§ EXERCISE REQUIREMENTS
Within the listing below, the lines to output run from the one containing "[estimated r2SCAN+rVV10] Imma" through the one containing "[estimated r2SCAN+rVV10] fluorite-structured"; copy them exactly and nothing else.

========================

Estimated by a model fitted to DFT

Crystal; Theory; Remark; Work of separation [J/m²]
orthorhombic Sr3P4 (010) covered by tetragonal Zr5Te4 (100); ML-estimated r2SCAN+rVV10; this method failed a lab check: work of separation; 0.7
Estimated by a model fitted to DFT

[estimated r2SCAN+rVV10] Sr4As2O (001) covered by MgCu2 (110) (remark: this method failed a lab check: work of separation): W_sep = 1.46 J/m²
[estimated r2SCAN+rVV10] P42/mnm CoGa3(111) on R-3m Bi3Se4(0001): W_sep = 0.91 J/m²
[estimated r2SCAN+rVV10] WTe2 (001) covered by Bi2Ru2O7 (111): W_sep = 0.69 J/m²
[estimated r2SCAN+rVV10] Sr3GeO (010) covered by YSi (001) (remark: this method failed a lab check: work of separation): W_sep = 1.15 J/m²
[estimated r2SCAN+rVV10] TmTl (110) covered by TiTc (111): W_sep = 3.14 J/m²
[estimated r2SCAN+rVV10] WC (11-20) covered by TaP (101): W_sep = 3.73 J/m²
[estimated r2SCAN+rVV10] I-42d CaGeN2(100) on I-42d ZnGeP2(100): W_sep = 1.95 J/m²
[estimated r2SCAN+rVV10] orthorhombic perovskite-structured YAlO3 (001)–Pt (111) interface (remark: this method failed a lab check: a work of adhesion's change between two substrates): W_sep = 1.47 J/m²
[estimated r2SCAN+rVV10] TiSe2 (0001) covered by Pt2Si3 (0001): W_sep = 0.72 J/m²
[estimated r2SCAN+rVV10] BaSnO3 (110) covered by CdGeAs2 (101): W_sep = 0.83 J/m²
[estimated r2SCAN+rVV10] Pm-3m HoHg(111) on P63/mmc Nb2AlC(0001): W_sep = 3.28 J/m²
[estimated r2SCAN+rVV10] Imma BaAg2(011) on P4/nmm LaCuOSe(101) (remark: this method failed a lab check: work of separation): W_sep = 0.84 J/m²
[estimated r2SCAN+rVV10] Cu3TaTe4 (110) covered by cubic HfO2 (110): W_sep = 0.79 J/m²
[estimated r2SCAN+rVV10] Im-3m Ta(110) on I4/mmm WSi2(101): W_sep = 4.52 J/m²
[estimated r2SCAN+rVV10] P63/mcm Zr5Al3C(10-10) on P-6m2 MoP(10-10): W_sep = 3.35 J/m²
[estimated r2SCAN+rVV10] fluorite-structured SrF2 (111)–Os (0001) interface (remark: this method failed a lab check: a work of adhesion's change between two substrates): W_sep = 0.56 J/m²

Estimated by a model fitted to DFT

At the ML-HSE06 level, interstitial Pd (Pd_i) diffusion in yttrium oxyfluoride (YOF) [R-3m] (rhombohedral, q = 0) shows a migration barrier of 1.29 eV.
These calculated values have been blurred a little, so none is exact

* rutile SnO2, Ta-on-Sn substitution in the first coordination shell of substitutional Zn on the Sn site: approximate HSE06 charge-conserving binding energy for Ta_Sn(+1) + Zn_Sn(-1) → Ta_Sn–Zn_Sn(0) 1.13 eV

These calculated values have been blurred a little, so none is exact

α-quartz SiO2, nitrogen at an oxygen site paired with a P_Si substitution; approximate HSE06 (remark: the host may rearrange around N_O–P_Si(-2)); 0/-2 ionization level above the VBM 7.24 eV
θ-Al2O3, Be on the Al site paired with a Al vacancy [-4]; approximate r2SCAN (remark: The guest and the vacancy have formal charges of one sign, so they may repel, and be kept together only by the definition); migration energy (along [0 1 0]) 2.24 eV
monoclinic HfO2 (P21/c), Ti_Hf-N_i pair; approximate HSE06 (remark: Ti_Hf–N_i(-3) can rearrange into a lower defect; a lower state of Ti_Hf–N_i(-4) may be missing; Ti_Hf–N_i can rearrange into a lower defect); -3/-4 thermodynamic level (from VBM) 4.7 eV
diamond cubic Si, Sb_Si-C_i complex; approximate HSE06; charge-neutral pair binding energy 0.59 eV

To the reader: each result here is what a machine-learned model estimates the named functional would give, not a calculation or measurement. Some random noise has been added.

Here the binding energy (separated minus paired, all defects neutral) for a complex of Ti on the Zr sublattice and the S-on-O substitution at nearest-neighbour separation in ZrO2 is given by surrogate HSE06 as about 1.10 eV.
The surrogate r2SCAN data give the best-site segregation energy (interface minus semiconductor interior) for Au at an interstitial site in the interfacial region of V3Ge/SiGe(110) (remark: an idealized interface) as -2.8 eV.
Note on the Rh(001)-on-LiNbO3(11-20) (lithium niobate structure) interface carrying H impurities at 6.1e14 cm⁻² (remark: not checked against measurements): work of separation after relaxation with surrogate r2SCAN is about 0.69 J/m².
For bixbyite Y2O3 with As substituting for O sitting right next to C at an interstitial site, the surrogate HSE06 defect binding energy (pair and separate parts all uncharged, positive means bound) is 2.43 eV.
The neutral-state binding energy that surrogate HSE06 assigns to the O vacancy directly beside Te occupying one O site in ZrO2 (P21/c) is 0.8 eV.

Surrogate-model predictions

When Ti-terminated Ti3SiC2(0001) covered by Ir(111) is calculated with estimated r2SCAN+rVV10 (remark: this method has passed no lab check, and failed one on pairs that react), the work of interfacial separation per unit area is 6.1 J m-2.
We ran estimated r2SCAN+rVV10 on a Co2FeSi(100) (Fm-3m)/TaC(100) (Fm-3m) junction and found that its interface separation energy is 3.6 J m-2.
We ran estimated r2SCAN+rVV10 on a LaRh2(111) (Fd-3m)/ZrNi3(0001) (P63/mmc) junction and found that its interface separation energy is 3.5 J m-2.
We ran estimated r2SCAN+rVV10 on Mo2C(101) covered by Ni(001) (remark: this method has passed no lab check, and failed one on pairs that react) and found that its work of interfacial separation per unit area is 4.3 J m-2.
We ran estimated r2SCAN+rVV10 on Li2O(111) covered by V(110) (remark: this method failed a lab check: a work of adhesion's change between two substrates) and found that its work of interfacial separation per unit area is 0.8 J m-2.
We ran estimated r2SCAN+rVV10 on Pa-3 PdSb2(111) on Fd-3m ZrMo2(111) and found that its interface separation energy is 4.1 J m-2.
We ran estimated r2SCAN+rVV10 on a SrZrN2(10-14) (R-3m)/RuSi(110) (P213) junction and found that its interface separation energy is 1.9 J m-2.
When a BP(111)B (F-43m)/V2O5(001) (P21/m) junction is calculated with estimated r2SCAN+rVV10, the interface separation energy is 1.4 J m-2.
When a Ca2Si(100) (Pnma)/Ba3As2O8(0001) (R-3m) junction is calculated with estimated r2SCAN+rVV10, the interface separation energy is 0.9 J m-2.
When a Fe3Al2Si4(021) (Cmcm)/V6Si5(110) (Ibam) junction is calculated with estimated r2SCAN+rVV10, the interface separation energy is 3.6 J m-2.
We ran estimated r2SCAN+rVV10 on a ZnTe(110) (F-43m)/MgH2(100) (P42/mnm) junction and found that its interface separation energy is 0.6 J m-2.
When a Ta(100) (Im-3m)/LaSn3(111) (Pm-3m) junction is calculated with estimated r2SCAN+rVV10, the interface separation energy is 2.8 J m-2.
When a ZrTe3(001) (P21/m)/CuInS2(101) (I-42d) junction is calculated with estimated r2SCAN+rVV10 (remark: this method failed a lab check: work of separation), the interface separation energy is 0.3 J m-2.
We ran estimated r2SCAN+rVV10 on a BiPO4(10-10) (P3121)/CaZn2As2(0001) (P-3m1) junction and found that its interface separation energy is 0.5 J m-2.
When Ti-terminated Ti3SiC2(0001) covered by Sr(111) is calculated with estimated r2SCAN+rVV10 (remark: this method has passed no lab check, and failed one on pairs that react), the work of interfacial separation per unit area is 1.8 J m-2.
When a Ta2Ni(110) (I4/mcm)/PbS(110) (Fm-3m) junction is calculated with estimated r2SCAN+rVV10 (remark: this method failed a lab check: work of separation), the interface separation energy is 2.7 J m-2.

========================

§ FINAL ANSWER
[estimated r2SCAN+rVV10] Imma BaAg2(011) on P4/nmm LaCuOSe(101) (remark: this method failed a lab check: work of separation): W_sep = 0.84 J/m²
[estimated r2SCAN+rVV10] Cu3TaTe4 (110) covered by cubic HfO2 (110): W_sep = 0.79 J/m²
[estimated r2SCAN+rVV10] Im-3m Ta(110) on I4/mmm WSi2(101): W_sep = 4.52 J/m²
[estimated r2SCAN+rVV10] P63/mcm Zr5Al3C(10-10) on P-6m2 MoP(10-10): W_sep = 3.35 J/m²
[estimated r2SCAN+rVV10] fluorite-structured SrF2 (111)–Os (0001) interface (remark: this method failed a lab check: a work of adhesion's change between two substrates): W_sep = 0.56 J/m²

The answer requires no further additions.